--- The problem ---
Find the lines in the records that carry the word "Lattice". Copy each one.

--- Input data ---
Relaxed structures: amorphous Hf62Si27Zr11 oxide

A learned potential made each cell by melting and quenching, and DFT then relaxed it at 0 K.

A cell of the glass, with its volume free (Hf21O68Si9Zr4), relaxed in r2SCAN+rVV10:
102
Lattice="10.8771 0 0 0 10.8771 0 0 0 10.8771" pbc="T T T"
O 7.099 9.636 0.294
Hf 0.536 3.438 0.402
O 5.27 7.593 0.375
O 0.592 5.579 0.594
Hf 0.146 0.418 0.664
Si 5.611 9.16 0.741
O 1.974 10.231 0.807
Hf 8.289 2.488 1.099
Zr 4.503 3.245 1.154
O 2.475 3.749 1.233
Hf 6.324 6.023 1.306
O 2.707 7.79 1.329
Hf 8.621 8.859 1.328
O 6.56 3.66 1.37
O 4.468 5.327 1.38
O 9.301 6.874 1.385
O 9.551 4.045 1.467
O 9.016 0.467 1.582
O 10.593 9.453 1.559
O 3.523 1.377 1.759
Hf 2.427 5.821 1.835
O 0.559 1.942 2.017
O 7.09 7.719 2.122
O 5.149 9.77 2.175
Hf 1.448 8.878 2.405
Hf 10.246 5.685 2.737
O 0.77 7.106 2.838
O 1.038 4.604 2.99
O 7.935 2.186 3.082
Hf 4.048 0.149 3.247
O 4.598 3.223 3.208
O 6.898 5.44 3.243
Zr 1.925 2.78 3.257
O 8.445 9.36 3.388
O 3.225 6.014 3.589
Hf 9.103 0.334 3.673
Hf 6.509 3.559 3.7
O 2.59 9.659 3.845
Hf 7.334 7.571 4.214
O 5.541 0.871 4.303
O 9.212 6.335 4.318
O 5.392 7.382 4.309
O 0.022 10.678 4.323
O 2.638 1.248 4.356
O 0.279 2.755 4.619
Si 4.161 6.484 4.785
O 8.099 0.846 5.405
O 7.463 3.462 5.505
O 4.696 5.045 5.496
Hf 1.654 10.71 5.524
O 6.952 9.249 5.585
O 2.427 3.641 5.68
O 0.589 6.705 5.901
O 3.303 7.311 5.854
Hf 6.05 0.066 5.991
Si 0.981 2.87 6.05
O 7.611 6.9 6.138
O 3.927 10.383 6.208
Si 7.957 2.199 6.342
Hf 9.604 6.335 6.39
Si 3.752 4.17 6.487
O 1.184 1.411 6.702
O 1.134 9.286 6.938
O 0.245 3.988 7.029
Hf 1.901 7.384 7.182
O 9.486 8.173 7.15
O 6.719 1.592 7.316
O 4.434 2.964 7.279
O 9.178 2.28 7.386
Hf 7.42 8.523 7.459
O 3.215 5.279 7.655
Si 4.106 9.884 7.782
O 5.758 9.903 7.842
O 3.631 8.396 8.225
O 8.506 10.194 8.228
O 8.814 5.847 8.324
O 6.648 4.37 8.419
O 0.481 6.182 8.44
Si 0.469 4.568 8.511
O 6.519 7.147 8.589
Hf 10.537 9.154 8.601
O 3.331 0.123 8.654
Hf 5.71 2.716 8.85
Si 7.277 5.76 8.881
Zr 8.894 1.138 8.997
O 1.807 4.007 9.31
Si 3.204 4.903 9.265
O 1.34 8.405 9.416
O 10.255 4.184 9.629
O 10.552 10.855 9.601
O 4.446 4.096 9.84
O 7.415 2.039 10.035
O 2.974 6.216 10.118
O 9.478 8.169 10.057
Hf 3.139 8.192 10.269
Zr 9.777 6.199 10.384
O 1.536 1.718 10.535
O 4.837 1.813 10.488
O 7.595 5.724 10.527
Hf 3.205 0.637 10.586
O 4.431 9.782 10.621
O 9.878 2.029 10.726

A cell of the glass, with its volume free (Hf21O68Si9Zr4), relaxed in r2SCAN+rVV10:
102
Lattice="10.933 0 0 0 10.933 0 0 0 10.933" pbc="T T T"
O 3.96 7.904 0.144
O 6.879 10.137 0.064
O 8.186 1.246 0.217
O 2.073 3.805 0.182
O 4.327 2.374 0.389
O 9.997 3.245 0.455
O 4.5 5.032 0.45
O 6.42 7.247 0.457
Si 3.627 3.763 0.755
Si 7.988 6.961 0.795
Hf 0.774 2.191 0.942
Hf 5.38 9.047 0.896
Hf 8.788 10.349 0.929
Hf 1.539 10.137 0.994
O 0.502 8.283 1.103
O 4.667 10.918 1.121
O 10.649 0.275 1.264
Si 1.242 6.807 1.288
O 0.045 5.763 1.39
O 8.197 5.508 1.463
O 8.363 8.321 1.704
O 2.173 1.027 1.835
O 6.147 1.883 2.127
Hf 9.726 4.465 2.248
O 2.47 6.534 2.279
Hf 4.057 1.435 2.395
O 3.503 3.527 2.404
O 2.718 9.313 2.405
O 0.576 3.263 2.642
O 5.597 8.677 2.839
O 8.028 10.652 2.799
O 9.222 2.644 3.409
Hf 7.516 1.64 3.502
Hf 3.71 8.036 3.536
Hf 3.096 5.079 3.736
O 4.782 6.204 3.667
Hf 7.621 8.66 3.739
O 9.846 5.387 3.948
O 7.472 6.605 4.08
O 3.515 1.019 4.253
O 9.334 8.037 4.525
Hf 0.257 2.584 4.569
O 0.529 0.468 4.707
O 6.717 3.231 4.807
O 1.752 3.966 4.802
O 2.468 6.804 4.789
Si 9.089 6.447 4.938
O 6.503 0.893 5.059
O 3.814 9.283 5.122
Zr 6.207 5.349 5.162
O 4.255 4.316 5.25
O 9.125 10.506 5.357
O 6.675 8.961 5.51
O 0.918 9.145 5.511
Hf 2.522 10.86 5.482
Si 10.678 10.279 5.647
O 10.199 3.232 6.075
O 8.275 5.515 6.105
Si 6.312 2.34 6.181
O 10.411 6.525 6.153
O 1.698 1.9 6.259
Hf 1.349 7.242 6.395
Zr 2.877 3.574 6.496
O 5.496 6.567 6.467
Zr 7.42 10.589 6.532
O 4.71 1.91 6.721
Hf 4.952 8.388 6.783
O 6.173 3.824 7.103
O 7.374 1.595 7.213
Hf 10.002 4.809 7.233
O 1.562 5.175 7.158
O 2.999 8.125 7.2
O 5.463 10.366 7.263
O 0.013 10.611 7.325
O 2.97 0.173 7.53
Si 4.52 0.646 7.804
O 8.5 9.779 8.006
O 0.838 7.958 8.344
Hf 1.121 1.597 8.359
O 8.507 4.049 8.389
O 2.583 3.084 8.47
Si 6.878 4.059 8.541
Si 9.841 10.376 8.599
O 0.053 3.281 8.736
O 4.926 8.128 8.807
O 9.895 1.025 8.954
O 10.689 5.71 9.028
O 3.33 5.928 9.041
O 6.485 5.482 9.081
Hf 2.83 8.065 9.245
O 4.985 0.879 9.29
Hf 1.611 4.825 9.264
O 6.85 2.905 9.736
Zr 9.024 2.614 9.797
Hf 10.672 7.522 9.977
O 10.094 9.591 10.006
Hf 5.079 6.378 10.058
O 1.366 1.17 10.228
O 2.161 9.642 10.176
O 8.805 7.132 10.361
O 1.597 6.667 10.586
Hf 6.056 1.229 10.914

A cell of the glass, with its volume free (Hf21O66Si9Zr3), relaxed in r2SCAN+rVV10:
99
Lattice="10.6451 0 0 0 10.6451 0 0 0 10.6451" pbc="T T T"
Hf 9.811 6.426 0.14
O 4.961 8.197 0.085
O 8.912 4.566 0.509
O 1.221 8.181 0.542
Si 9.404 2.989 0.692
O 5.253 3.206 0.716
O 0.672 10.595 0.682
Si 10.429 9.18 0.827
O 6.556 10.255 0.884
O 2.627 1.714 0.97
O 5.537 5.753 0.994
O 7.906 6.896 0.991
O 3.192 6.896 1.22
Si 4.782 7.1 1.317
O 0.673 5.611 1.411
O 0.151 2.918 1.474
O 3.35 9.546 1.624
O 9.067 9.852 1.583
O 8.139 2.562 1.651
Hf 7.177 4.957 1.658
O 10.103 7.767 1.864
Hf 1.991 0.311 2.272
Hf 7.901 0.688 2.381
Zr 5.072 10.069 2.433
Hf 1.592 7.27 2.465
Hf 4.587 2.881 2.595
O 5.346 7.813 2.692
Hf 8.199 8.008 2.652
O 6.021 1.286 2.9
Hf 0.881 4.124 2.857
O 2.96 4.097 2.878
O 3.695 1.058 3.199
O 6.128 4.175 3.215
O 7.815 6.054 3.315
O 1.147 9.185 3.261
O 7.06 9.582 3.354
O 1.01 1.127 3.757
O 0.616 6.05 3.836
O 3.145 6.649 4.003
O 8.912 0.436 4.115
O 10.049 3.408 4.118
O 9.28 8.377 4.364
O 4.361 9.69 4.437
O 4.442 3.011 4.777
Hf 4.68 7.774 4.824
Hf 0.063 10.353 4.757
O 1.658 3.65 5.02
Hf 3.35 4.706 4.956
Zr 7.092 5.078 5.025
Hf 4.514 1.014 5.167
Hf 10.329 6.941 5.333
Si 0.232 2.99 5.438
Hf 7.664 9.826 5.405
O 5.139 5.749 5.548
O 6.568 8.124 5.545
O 9.072 5.442 5.605
O 6.304 0.54 5.671
O 7.312 3.271 5.721
O 0.982 8.672 5.987
O 0.19 1.477 6.074
O 9.443 9.895 6.39
O 3.556 7.773 6.572
O 1.235 6.286 6.686
O 10.516 3.743 6.906
O 3.702 0.89 6.966
O 3.307 4.66 7.044
Si 1.973 7.734 6.958
O 7.12 5.904 7.118
Si 7.335 2.524 7.157
O 9.248 7.334 7.186
O 8.275 1.231 7.324
O 5.81 2.338 7.618
Hf 9.188 5.185 7.691
Hf 4.86 5.946 7.772
Si 7.604 7.304 8.021
Hf 10.028 1.989 8.076
Zr 10.151 9.14 8.098
Si 4.74 1.255 8.153
O 8.207 3.528 8.157
O 1.45 8.292 8.413
O 7.908 8.953 8.385
Hf 1.897 4.687 8.547
O 5.995 7.559 8.506
O 0.273 0.255 8.647
O 1.318 2.715 8.741
O 5.544 10.633 8.727
O 3.245 6.568 8.889
O 5.299 4.524 9.04
O 0.093 5.473 9.121
O 8.331 6.367 9.206
O 3.967 2.097 9.325
O 2.985 10.138 9.533
Hf 6.395 9.294 9.752
Hf 1.92 1.101 9.89
O 9.498 2.117 10.015
Si 4.407 3.591 10.028
Hf 2.872 8.254 10.08
O 9.761 8.546 10.084
O 2.95 4.267 10.166

A cell of the glass, with its volume free (Hf20O66Si9Zr4), relaxed in r2SCAN+rVV10:
99
Lattice="10.9658 0 0 0 10.9658 0 0 0 10.9658" pbc="T T T"
Hf 2.356 3.301 0.093
Hf 7.58 5.416 0.211
O 4.029 4.427 0.258
O 0.951 4.786 0.257
O 2.116 10.187 0.397
O 5.498 1.705 0.481
O 5.66 6.271 0.522
O 1.17 1.773 0.64
O 9.807 2.98 0.657
Si 10.395 4.486 0.766
O 10.154 10.808 0.858
O 7.537 9.785 1.138
O 7.974 7.179 1.241
O 3.002 7.262 1.261
Hf 1.456 8.52 1.386
O 7.076 4.034 1.62
Si 8.86 10.571 1.719
O 3.258 2.488 1.758
Hf 5.101 3.325 1.937
O 5.639 8.418 1.908
Hf 5.795 0.142 2.037
Zr 2.242 0.703 2.119
O 8.067 0.972 2.129
O 9.84 4.877 2.256
Hf 4.535 6.74 2.313
O 3.925 10.674 2.408
Zr 8.687 2.842 2.6
O 0.337 7.622 2.833
Hf 7.497 8.287 2.763
O 1.088 10.074 2.783
O 9.17 9.524 2.963
O 5.556 1.832 3.1
O 4.392 4.866 3.139
O 1.538 4.924 3.235
O 10.441 2.261 3.373
Hf 10.888 5.918 3.75
O 6.513 10.086 3.771
O 6.703 6.789 3.86
O 2.23 1.405 4.114
O 3.604 7.29 4.095
O 7.793 3.006 4.303
Hf 10.867 9.242 4.283
Hf 2.771 5.271 4.726
Zr 0.298 1.485 4.987
O 9.997 7.657 5.132
O 9.572 5.18 5.173
O 10.198 10.87 5.18
O 1.607 9.418 5.345
Si 6.033 10.207 5.327
Zr 3.409 8.86 5.371
O 1.126 6.163 5.462
O 4.474 10.835 5.485
Hf 3.388 1.728 5.729
Hf 6.229 6.694 5.729
O 5.62 8.645 5.705
O 2.394 3.666 5.891
Hf 8.544 3.64 5.96
O 4.523 5.511 5.977
O 10.462 2.815 6.252
O 7.125 10.819 6.298
O 6.752 4.713 6.368
O 4.861 2.822 6.563
Hf 10.344 6.404 6.734
O 1.798 1.394 6.77
Si 5.243 4.329 6.924
O 7.68 7.295 6.941
O 3.357 7.815 7.027
O 8.095 2.399 7.646
Hf 1.076 3.261 7.623
O 9.045 4.79 7.683
O 0.575 5.183 7.941
O 0.786 7.746 7.862
Hf 7.524 0.382 8.206
Si 2.332 7.993 8.256
O 5.016 4.881 8.427
Si 8.014 7.688 8.479
O 9.583 7.275 8.563
Si 8.81 3.519 8.695
O 5.784 0.884 8.844
O 7.514 9.194 8.93
O 2.609 9.464 8.869
O 10.333 2.923 9.023
O 2.34 3.282 9.107
O 0.854 0.418 9.294
O 2.435 6.725 9.362
Hf 0.267 6.493 9.625
O 7.264 6.806 9.622
O 4.831 7.856 9.642
O 8.746 0.684 9.653
Si 2.207 10.706 9.819
O 3.417 0.866 9.931
O 7.781 3.892 9.858
Hf 4.276 5.977 9.888
Si 5.016 0.72 10.239
Hf 10.447 1.286 10.437
O 9.659 5.531 10.704
Hf 6.303 8.385 10.791
O 0.358 7.949 10.886
O 5.364 10.26 10.937

A cell of the glass, with its volume free (Hf21O68Si9Zr4), relaxed in r2SCAN+rVV10:
102
Lattice="10.8869 0 0 0 10.8869 0 0 0 10.8869" pbc="T T T"
O 5.781 3.265 0.073
Hf 1.333 4.744 0.068
Si 4.255 2.649 0.221
O 8.338 4.36 0.164
Si 8.955 9.708 0.448
O 3.121 5.951 0.514
O 1.238 1.176 0.584
Hf 0.073 7.764 0.638
O 10.508 9.889 0.903
O 5.797 5.963 1.286
O 1.769 8.626 1.333
O 5.873 10.768 1.365
O 7.704 1.802 1.53
O 0.466 3.597 1.519
O 3.303 10.634 1.549
Hf 9.355 3.061 1.557
O 4.418 8.33 1.58
O 1.012 6.173 1.715
O 3.961 2.671 1.816
O 8.097 9.696 1.806
Zr 1.325 10.612 1.95
Hf 2.89 7.135 2.178
O 9.746 7.476 2.274
Si 5.8 5.87 2.896
Hf 4.588 9.8 2.94
Hf 7.164 0.45 3.041
O 10.153 1.682 2.965
O 9.257 4.491 3.168
O 2.321 1.29 3.307
Si 3.827 2.023 3.286
O 6.25 4.406 3.364
O 4.198 6.036 3.447
O 6.831 6.983 3.441
Hf 8.176 8.466 3.429
Hf 0.887 2.662 3.544
Hf 10.631 6.01 3.475
O 4.996 0.955 3.633
O 6.373 9.545 3.756
O 0.789 9.704 3.78
O 1.271 4.584 3.874
O 1.641 7.054 3.942
O 3.234 8.907 4.086
O 8.669 10.427 4.132
O 7.694 2.016 4.16
O 3.589 3.228 4.359
Si 1.678 8.619 4.583
Hf 7.674 3.965 4.693
O 9.377 7.366 4.66
Hf 2.984 5.01 4.942
Hf 9.33 1.098 5.272
O 0.329 2.152 5.387
O 10.382 5.403 5.609
O 9.053 3.15 5.905
Si 9.224 6.488 6.029
O 6.26 3.608 6.104
O 7.754 5.747 6.061
O 1.244 8.242 6.069
O 1.81 4.211 6.494
O 7.686 0.916 6.608
O 4.069 5.377 6.567
O 9.947 10.5 6.609
Hf 10.752 3.684 6.836
O 2.007 10.471 6.992
O 9.665 7.492 7.196
O 4.522 0.672 7.343
Hf 6.014 1.999 7.304
Hf 5.924 5.419 7.336
O 5.951 7.457 7.493
Hf 0.463 9.32 7.554
Si 3.011 0.428 7.911
O 9.921 2.143 8.05
O 4.766 3.327 8.137
Hf 8.722 0.144 8.23
O 2.26 1.89 8.163
Zr 2.898 3.919 8.215
O 9.634 4.959 8.168
O 7.933 9.188 8.214
O 7.074 4.37 8.673
Si 6.681 8.26 8.698
O 7.303 1.754 8.96
O 10.638 10.732 9.022
O 2.309 5.711 9.102
Hf 9.499 6.89 9.095
Hf 8.789 3.427 9.206
O 0.805 3.648 9.23
O 0.256 8.118 9.249
O 4.896 5.749 9.36
O 2.826 10.607 9.38
O 7.38 6.893 9.473
Zr 0.665 1.528 9.657
O 5.838 9.267 9.683
O 3.445 8.047 9.829
Si 3.52 6.479 9.87
O 4.624 1.19 10.446
O 3.046 3.452 10.418
O 8.261 10.792 10.361
O 10.632 5.949 10.499
O 9.758 2.269 10.619
Hf 6.529 5.18 10.561
O 9.049 8.218 10.712
Zr 4.127 9.748 10.68
Hf 6.643 1.136 10.881

A cell of the glass, with its volume free (Hf21O66Si9Zr3), relaxed in r2SCAN+rVV10:
99
Lattice="10.9254 0 0 0 10.9254 0 0 0 10.9254" pbc="T T T"
O 9.435 5.862 0.082
O 3.923 6.472 0.164
O 6.797 6.46 0.165
Si 7.948 5.332 0.333
O 0.555 8.234 0.425
Hf 6.577 10.408 0.461
O 8.642 10.677 0.715
O 4.701 3.015 1.016
Hf 2.991 10.87 1.024
O 8.995 2.377 1.229
Hf 6.923 2.499 1.194
O 0.229 4.225 1.15
Zr 5.373 7.436 1.329
Hf 10.918 6.457 1.36
O 3.038 8.842 1.593
O 9.388 7.923 1.713
O 7.767 4.539 1.826
O 6.526 0.831 1.982
O 6.565 9.027 2.045
O 1.376 0.197 2.139
Si 4.316 2.65 2.606
Hf 9.951 3.575 2.585
O 3.734 1.117 2.671
O 1.355 7.268 2.887
O 6.635 6.592 3.012
Si 2.661 8.263 3.135
O 5.801 3.084 3.191
O 10.35 5.515 3.182
O 4.184 7.574 3.226
Hf 8.195 8.539 3.201
O 3.102 3.327 3.5
O 0.331 2.607 3.558
Hf 1.743 1.284 3.675
O 8.772 10.313 3.744
Zr 6.853 4.702 3.845
O 2.345 9.336 4.284
O 8.533 3.579 4.38
O 4.954 5.184 4.621
O 9.58 7.657 4.573
O 0.141 0.222 4.677
Hf 0.397 6.51 4.685
Hf 5.514 7.172 4.725
Si 9.481 0.01 5.016
O 2.566 6.455 4.968
O 7.11 8.347 4.987
Hf 3.206 4.463 5.337
O 2.408 0.855 5.645
O 8.634 1.259 5.564
O 1.078 4.586 5.63
O 7.085 5.899 5.574
Si 8.618 2.833 5.881
Hf 1.158 10.014 6.075
O 3.989 2.832 6.199
O 9.965 5.811 6.233
O 0.876 7.943 6.245
O 4.586 8.208 6.179
Hf 8.422 7.241 6.262
O 9.719 9.894 6.313
O 4.766 0.194 6.476
O 10.01 3.174 6.635
Si 3.602 1.353 6.663
O 7.411 3.362 6.814
Si 10.84 4.544 6.796
Hf 2.719 7.358 6.802
Si 4.492 9.641 7.079
O 3.336 5.394 7.19
O 2.857 9.472 7.208
O 0.683 0.16 7.613
O 7.855 8.804 7.552
Si 9.138 9.802 7.911
O 7.921 6.35 8.15
O 3.214 1.367 8.28
Zr 6.861 4.62 8.318
O 0.414 4.808 8.28
O 5.391 9.325 8.327
O 8.785 0.285 8.587
O 5.508 6.224 8.578
O 2.777 7.252 8.806
O 10.095 8.877 8.831
O 5.13 3.754 9.085
Hf 6.61 7.92 9.078
Hf 3.785 5.447 9.244
Hf 1.301 0.628 9.377
O 10.889 2.329 9.701
O 2.709 3.811 9.812
Hf 4.135 2.211 10.019
Hf 0.79 4.157 10.135
O 7.634 4.144 10.17
O 2.346 9.934 10.178
O 7.779 8.905 10.283
Hf 9.21 1.253 10.358
O 7.085 1.47 10.419
O 10.769 10.855 10.523
Hf 2.388 7.922 10.65
O 1.378 6.047 10.762
O 5.318 8.711 10.754
O 4.728 0.451 10.891
O 2.402 1.581 10.881
Hf 9.728 9.129 10.854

--- Response ---
Lattice="10.8771 0 0 0 10.8771 0 0 0 10.8771" pbc="T T T"
Lattice="10.933 0 0 0 10.933 0 0 0 10.933" pbc="T T T"
Lattice="10.6451 0 0 0 10.6451 0 0 0 10.6451" pbc="T T T"
Lattice="10.9658 0 0 0 10.9658 0 0 0 10.9658" pbc="T T T"
Lattice="10.8869 0 0 0 10.8869 0 0 0 10.8869" pbc="T T T"
Lattice="10.9254 0 0 0 10.9254 0 0 0 10.9254" pbc="T T T"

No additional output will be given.